WHAT IS BEING ASKED
Take every line from the listing below that includes "monoclinic" and copy it.

DATA TO USE
******************************
Estimated by a model fitted to DFT

[ML-HSE06] 3C-silicon carbide, (O(C) + Ge(Si)) complex: association energy for Fermi level at the conduction band minimum (energy released on pairing) = 0.31 eV
[estimated HSE06] θ-alumina, (Zn(Al) + Fe(Al)) complex: association energy for Fermi level in the middle of the gap (energy released on pairing) = 0.09 eV
[estimated HSE06] monoclinic hafnium oxide (P21/c), (Co(i) + N(O)) complex: association energy for N(O)²⁺ + Co(i)³⁺ → (N(O)–Co(i))⁵⁺ (energy released on pairing) = -0.69 eV
[ML-estimated HSE06] HfZrO4 (Pc), Ba on Hf's site next to W on Hf's site, an ordered alloy (remark: shallow levels aren't counted): (4-/3-) level's depth below the conduction band minimum = 0.41 eV
[surrogate HSE06] wurtzite aluminum nitride (P63mc), (Va(N) + Si(N)) complex: association energy for Si(N)⁺ + Va(N)⁺ → (Si(N)–Va(N))²⁺ (energy released on pairing) = 0.47 eV
[ML-estimated HSE06] quartz (silica) (P3221), (O(i) + Al(Si)) complex: association energy for Al(Si)⁺ + O(i)⁺ → (Al(Si)–O(i))²⁺ (energy released on pairing) = 1.77 eV
[ML-estimated HSE06] diamond (carbon), (Na(i) + Al(C)) complex: association energy for Fermi level in the middle of the gap (energy released on pairing) = 1.3 eV
[ML-estimated r2SCAN] InP (F-43m), Cr migration by the interstitial mechanism, zinc-blende, charge +3: migration barrier = 1.49 eV
[ML-estimated HSE06] HfSiO4 (I41/amd), Mn on Hf's site next to interstitial H: association energy for Mn(Hf)²⁻ + H(i)⁺ → (Mn(Hf)–H(i))⁻ (energy released on pairing) = 1.66 eV
[estimated HSE06] InGaZnO4 (P2/m), Ta on In's site next to a vacancy of O, an ordered alloy: association energy for Ta(In)²⁺ + Va(O)²⁺ → (Ta(In)–Va(O))⁴⁺ (energy released on pairing) = -1 eV
[estimated HSE06] 2H-molybdenum disulfide, (Se(S) + B(Mo)) complex: association energy for Fermi level at the valence band maximum (energy released on pairing) = 0.21 eV
[surrogate r2SCAN] zinc oxide (P63mc), interstitial palladium diffusion, wurtzite, +2 charge state: migration barrier = 0.91 eV
[surrogate HSE06] CuAu-I ordered InGaAs2 (P-4m2), Hf on In's site next to interstitial Cu, an ordered alloy: association energy for Hf(In)⁺ + Cu(i)⁺ → (Hf(In)–Cu(i))²⁺ (energy released on pairing) = -0.23 eV
[estimated r2SCAN] cadmium telluride (F-43m), interstitial phosphorus diffusion, zinc-blende, +3 charge state: migration barrier = 1.02 eV
[surrogate HSE06] sinoite (disilicon dinitride oxide), (P(N) + B(Si)) complex: association energy for B(Si)⁺ + P(N)⁺ → (B(Si)–P(N))²⁺ (energy released on pairing) = 3.03 eV
[ML-estimated HSE06] rutile GeO2 (P42/mnm), vacancy of Ge next to interstitial Fe: association energy for Va(Ge)²⁻ + Fe(i)²⁺ → (Va(Ge)–Fe(i))⁰ (energy released on pairing) = 5.34 eV
[ML-HSE06] diamond-cubic germanium, (Te(Ge) + As(Ge)) complex: association energy for As(Ge)⁺ + Te(Ge)²⁺ + e⁻ → (As(Ge)–Te(Ge))²⁺ (energy released on pairing) = -0.25 eV
[ML-HSE06] monoclinic ZrO2 (P21/c), Sn on Zr's site next to interstitial Cl: association energy for Sn(Zr)⁰ + Cl(i)⁺ → (Sn(Zr)–Cl(i))⁺ (energy released on pairing) = 0.24 eV
[estimated HSE06] β-Ga2O3 (C2/m), Ge on Ga's site next to interstitial C: association energy for Ge(Ga)⁺ + C(i)²⁺ → (Ge(Ga)–C(i))³⁺ (energy released on pairing) = -0.69 eV
[ML-HSE06] wurtzite BeO (P63mc), Hf on Be's site next to S on O's site: association energy for Fermi level in the middle of the gap (energy released on pairing) = 0.34 eV
[ML-predicted HSE06] c-silicon, (Cr(i) + Cr(i)) complex (remark: shallow levels aren't counted): (0/+) level relative to the valence band maximum = 0.99 eV
[surrogate HSE06] C-type yttrium oxide, (W(Y) + Fe(Y)) complex: association energy for Fe(Y)⁺ + W(Y)³⁺ → (Fe(Y)–W(Y))⁴⁺ (energy released on pairing) = -0.41 eV
[surrogate r2SCAN] zinc selenide (F-43m), vacancy-mediated manganese diffusion on the zinc sublattice, zinc-blende, -2 charge state: migration barrier = 1.38 eV
[surrogate r2SCAN] zinc telluride (F-43m), interstitial tungsten diffusion, zinc-blende, +3 charge state: migration barrier = 1.49 eV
******************************
TASK RESPONSE
[estimated HSE06] monoclinic hafnium oxide (P21/c), (Co(i) + N(O)) complex: association energy for N(O)²⁺ + Co(i)³⁺ → (N(O)–Co(i))⁵⁺ (energy released on pairing) = -0.69 eV
[ML-HSE06] monoclinic ZrO2 (P21/c), Sn on Zr's site next to interstitial Cl: association energy for Sn(Zr)⁰ + Cl(i)⁺ → (Sn(Zr)–Cl(i))⁺ (energy released on pairing) = 0.24 eV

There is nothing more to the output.